• _HOW TO COMPLETE THIS TASK_: Every line in the data below from the one containing "BaAlSi4N7 & P63mc & ML-HSE06 & 4.70 \\" down to the one containing "ML-HSE06 & 3.08 \\", both included, must be retyped exactly; no other line is to appear.

START INPUT RECORDS

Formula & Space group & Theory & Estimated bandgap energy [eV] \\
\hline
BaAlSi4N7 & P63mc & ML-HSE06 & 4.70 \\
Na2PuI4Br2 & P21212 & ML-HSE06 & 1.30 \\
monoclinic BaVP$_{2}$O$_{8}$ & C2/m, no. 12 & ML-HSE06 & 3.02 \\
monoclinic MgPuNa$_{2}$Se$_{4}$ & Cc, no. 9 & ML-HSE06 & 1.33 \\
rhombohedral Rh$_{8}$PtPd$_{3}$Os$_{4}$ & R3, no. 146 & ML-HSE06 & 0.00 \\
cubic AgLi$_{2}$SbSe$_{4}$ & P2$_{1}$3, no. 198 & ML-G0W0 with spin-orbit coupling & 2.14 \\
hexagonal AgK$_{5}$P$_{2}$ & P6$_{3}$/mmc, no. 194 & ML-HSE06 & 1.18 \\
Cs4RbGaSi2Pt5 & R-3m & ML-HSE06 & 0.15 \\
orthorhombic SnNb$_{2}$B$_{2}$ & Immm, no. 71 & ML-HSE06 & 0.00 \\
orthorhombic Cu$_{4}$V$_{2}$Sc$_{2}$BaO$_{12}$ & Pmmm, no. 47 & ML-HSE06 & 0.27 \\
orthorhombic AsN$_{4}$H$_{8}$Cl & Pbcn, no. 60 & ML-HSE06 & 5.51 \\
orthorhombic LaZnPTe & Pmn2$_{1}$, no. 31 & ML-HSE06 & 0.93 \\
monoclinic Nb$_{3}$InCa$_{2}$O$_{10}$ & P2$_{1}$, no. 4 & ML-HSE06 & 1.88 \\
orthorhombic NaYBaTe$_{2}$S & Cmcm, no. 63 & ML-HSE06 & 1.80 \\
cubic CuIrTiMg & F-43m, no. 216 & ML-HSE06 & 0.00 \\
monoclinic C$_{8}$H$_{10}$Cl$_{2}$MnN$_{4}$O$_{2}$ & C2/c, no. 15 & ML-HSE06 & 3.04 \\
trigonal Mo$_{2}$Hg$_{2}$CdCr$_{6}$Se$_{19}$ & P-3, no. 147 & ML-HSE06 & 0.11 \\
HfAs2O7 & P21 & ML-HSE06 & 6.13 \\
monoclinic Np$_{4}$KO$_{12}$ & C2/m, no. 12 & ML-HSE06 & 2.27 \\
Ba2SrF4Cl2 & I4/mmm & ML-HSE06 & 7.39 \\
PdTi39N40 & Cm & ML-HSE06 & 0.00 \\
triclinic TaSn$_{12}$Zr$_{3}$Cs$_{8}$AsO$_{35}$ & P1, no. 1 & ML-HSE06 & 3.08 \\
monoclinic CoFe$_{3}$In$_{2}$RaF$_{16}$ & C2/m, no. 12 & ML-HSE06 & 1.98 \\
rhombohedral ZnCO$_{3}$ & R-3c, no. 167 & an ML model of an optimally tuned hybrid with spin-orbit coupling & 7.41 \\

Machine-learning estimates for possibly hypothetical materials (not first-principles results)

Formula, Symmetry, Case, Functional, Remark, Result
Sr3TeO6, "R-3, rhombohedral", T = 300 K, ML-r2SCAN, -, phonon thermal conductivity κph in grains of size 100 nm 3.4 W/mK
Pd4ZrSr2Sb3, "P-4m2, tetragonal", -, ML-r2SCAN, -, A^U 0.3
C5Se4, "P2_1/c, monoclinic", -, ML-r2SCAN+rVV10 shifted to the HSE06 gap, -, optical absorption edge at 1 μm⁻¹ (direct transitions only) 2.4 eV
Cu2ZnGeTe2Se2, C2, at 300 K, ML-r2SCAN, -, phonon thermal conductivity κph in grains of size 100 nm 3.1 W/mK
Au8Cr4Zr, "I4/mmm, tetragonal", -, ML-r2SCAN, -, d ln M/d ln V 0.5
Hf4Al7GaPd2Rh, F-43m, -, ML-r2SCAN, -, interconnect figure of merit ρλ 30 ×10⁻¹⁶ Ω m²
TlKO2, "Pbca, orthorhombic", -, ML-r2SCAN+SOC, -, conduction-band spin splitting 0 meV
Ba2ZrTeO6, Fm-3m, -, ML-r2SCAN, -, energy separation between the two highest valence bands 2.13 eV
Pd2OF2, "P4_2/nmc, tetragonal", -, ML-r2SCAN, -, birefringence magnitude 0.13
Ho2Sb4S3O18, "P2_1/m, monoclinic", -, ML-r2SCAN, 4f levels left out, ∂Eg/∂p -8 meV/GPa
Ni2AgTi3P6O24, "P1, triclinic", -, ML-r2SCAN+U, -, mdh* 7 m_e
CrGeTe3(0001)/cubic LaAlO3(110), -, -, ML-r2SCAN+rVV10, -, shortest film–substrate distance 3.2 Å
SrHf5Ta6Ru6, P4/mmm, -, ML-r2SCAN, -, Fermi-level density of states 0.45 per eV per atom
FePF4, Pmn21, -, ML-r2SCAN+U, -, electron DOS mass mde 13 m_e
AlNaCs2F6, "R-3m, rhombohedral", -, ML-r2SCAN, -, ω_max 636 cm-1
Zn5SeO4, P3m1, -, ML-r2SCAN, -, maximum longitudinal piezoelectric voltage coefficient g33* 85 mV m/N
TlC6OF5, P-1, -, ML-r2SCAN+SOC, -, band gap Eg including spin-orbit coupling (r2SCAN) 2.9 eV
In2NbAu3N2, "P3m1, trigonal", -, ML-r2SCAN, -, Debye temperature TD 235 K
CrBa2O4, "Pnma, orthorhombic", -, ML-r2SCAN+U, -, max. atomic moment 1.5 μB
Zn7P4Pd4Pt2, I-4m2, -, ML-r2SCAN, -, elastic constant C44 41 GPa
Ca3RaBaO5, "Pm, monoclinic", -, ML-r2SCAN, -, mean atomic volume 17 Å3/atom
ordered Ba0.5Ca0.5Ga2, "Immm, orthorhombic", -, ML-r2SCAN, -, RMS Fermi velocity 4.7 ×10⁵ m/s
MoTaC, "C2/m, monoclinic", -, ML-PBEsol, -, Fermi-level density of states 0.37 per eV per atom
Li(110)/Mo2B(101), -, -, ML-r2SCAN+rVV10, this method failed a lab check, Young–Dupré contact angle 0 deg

END INPUT RECORDS

• _THE COMPLETED TASK_:
BaAlSi4N7 & P63mc & ML-HSE06 & 4.70 \\
Na2PuI4Br2 & P21212 & ML-HSE06 & 1.30 \\
monoclinic BaVP$_{2}$O$_{8}$ & C2/m, no. 12 & ML-HSE06 & 3.02 \\
monoclinic MgPuNa$_{2}$Se$_{4}$ & Cc, no. 9 & ML-HSE06 & 1.33 \\
rhombohedral Rh$_{8}$PtPd$_{3}$Os$_{4}$ & R3, no. 146 & ML-HSE06 & 0.00 \\
cubic AgLi$_{2}$SbSe$_{4}$ & P2$_{1}$3, no. 198 & ML-G0W0 with spin-orbit coupling & 2.14 \\
hexagonal AgK$_{5}$P$_{2}$ & P6$_{3}$/mmc, no. 194 & ML-HSE06 & 1.18 \\
Cs4RbGaSi2Pt5 & R-3m & ML-HSE06 & 0.15 \\
orthorhombic SnNb$_{2}$B$_{2}$ & Immm, no. 71 & ML-HSE06 & 0.00 \\
orthorhombic Cu$_{4}$V$_{2}$Sc$_{2}$BaO$_{12}$ & Pmmm, no. 47 & ML-HSE06 & 0.27 \\
orthorhombic AsN$_{4}$H$_{8}$Cl & Pbcn, no. 60 & ML-HSE06 & 5.51 \\
orthorhombic LaZnPTe & Pmn2$_{1}$, no. 31 & ML-HSE06 & 0.93 \\
monoclinic Nb$_{3}$InCa$_{2}$O$_{10}$ & P2$_{1}$, no. 4 & ML-HSE06 & 1.88 \\
orthorhombic NaYBaTe$_{2}$S & Cmcm, no. 63 & ML-HSE06 & 1.80 \\
cubic CuIrTiMg & F-43m, no. 216 & ML-HSE06 & 0.00 \\
monoclinic C$_{8}$H$_{10}$Cl$_{2}$MnN$_{4}$O$_{2}$ & C2/c, no. 15 & ML-HSE06 & 3.04 \\
trigonal Mo$_{2}$Hg$_{2}$CdCr$_{6}$Se$_{19}$ & P-3, no. 147 & ML-HSE06 & 0.11 \\
HfAs2O7 & P21 & ML-HSE06 & 6.13 \\
monoclinic Np$_{4}$KO$_{12}$ & C2/m, no. 12 & ML-HSE06 & 2.27 \\
Ba2SrF4Cl2 & I4/mmm & ML-HSE06 & 7.39 \\
PdTi39N40 & Cm & ML-HSE06 & 0.00 \\
triclinic TaSn$_{12}$Zr$_{3}$Cs$_{8}$AsO$_{35}$ & P1, no. 1 & ML-HSE06 & 3.08 \\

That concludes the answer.